> **How to complete this task**
Find the word "tetragonal" in the data below and copy each line that holds it.

> **Extracted records**
......

crystal; space group; system; functional; result
Sc4AuGa3; P4/mmm; (110) surface, 7.1 Å film; r2SCAN; "mean nearest-neighbour distance 2.867 Å; film thickness measured between the outermost atomic centers 5.127 Å; smallest interatomic separation 2.753 Å"
Al1 Fr1 Po2(001); #15; 12.3 Å film; HSE06; "mean nearest-neighbour distance 3.000 Å; film thickness measured between the outermost atomic centers 11.15 Å; smallest interatomic separation 2.530 Å"
O1 Sc3(112̄0); #182; 8.4 Å film; r2SCAN; "mean nearest-neighbour distance 2.153 Å; film thickness measured between the outermost atomic centers 7.206 Å; smallest interatomic separation 2.040 Å"
Ge1 Mg1 Mn1(100); #129; 9.6 Å film; PBEsol; "mean nearest-neighbour distance 2.530 Å; film thickness measured between the outermost atomic centers 7.921 Å; smallest interatomic separation 2.395 Å"
Cu1 Sc1 Se2; -; (110)-oriented slab, about 11 Å thick (on the ordered crystal's own axes), with Te for the outermost Se; PBEsol; "mean nearest-neighbour distance 2.437 Å; geometric thickness (center to center of the outermost atoms) 10.93 Å; distance from a substituted site to the nearest host atom in the film 2.507 Å"
Al4 Cu1 Pt1(100); #12; 13.4 Å film; r2SCAN; "mean nearest-neighbour distance 2.480 Å; film thickness measured between the outermost atomic centers 11.34 Å; smallest interatomic separation 2.431 Å"
SrTiF6; -; (110) film, about 9 Å thick (on the ordered crystal's own axes), with Br for the outermost F; PBEsol; "mean nearest-neighbour distance 2.036 Å; geometric thickness (center to center of the outermost atoms) 9.809 Å; distance from a substituted site to the nearest host atom in the film 2.421 Å"
NbCuTe2; P21/m; (001) surface, 6.9 Å film; r2SCAN; "mean nearest-neighbour distance 2.551 Å; film thickness measured between the outermost atomic centers 5.050 Å; smallest interatomic separation 2.490 Å"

{"compound": "AlSiS", "space_group": "R-3m, rhombohedral", "method": "DFT-HSE06", "theoretical minimum direct energy gap [eV]": 2.17}
{"compound": "Ag3Te2", "space_group": "C2/m, monoclinic", "method": "DFT-HSE06", "theoretical minimum direct energy gap [eV]": 0.53}
{"compound": "Rb2ZrTe3", "space_group": "P21/c", "method": "DFT-HSE06", "theoretical minimum direct energy gap [eV]": 0.81}
{"compound": "Ag2RuF6", "space_group": "C2/m", "method": "DFT-HSE06", "theoretical minimum direct energy gap [eV]": 2.44}
{"compound": "ZnCd2MgTe4", "space_group": "I-42m, tetragonal", "method": "DFT-HSE06", "theoretical minimum direct energy gap [eV]": 2.07}
{"compound": "Be2ZnTe3", "space_group": "Cc, monoclinic", "method": "DFT-HSE06", "theoretical minimum direct energy gap [eV]": 3.11, "volumetric mass density [g/cm^3]": 5.29, "energy above the convex hull of competing phases [meV per atom]": 14}
{"compound": "Ca2GeO4", "space_group": "Pnma", "method": "DFT-HSE06", "theoretical minimum direct energy gap [eV]": 5.54}
{"compound": "ordered Mg0.2Hg0.8S", "space_group": "I-4m2, tetragonal", "method": "DFT-HSE06", "theoretical minimum direct energy gap [eV]": 0.96}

......

> **Solved problem**
{"compound": "ZnCd2MgTe4", "space_group": "I-42m, tetragonal", "method": "DFT-HSE06", "theoretical minimum direct energy gap [eV]": 2.07}
{"compound": "ordered Mg0.2Hg0.8S", "space_group": "I-4m2, tetragonal", "method": "DFT-HSE06", "theoretical minimum direct energy gap [eV]": 0.96}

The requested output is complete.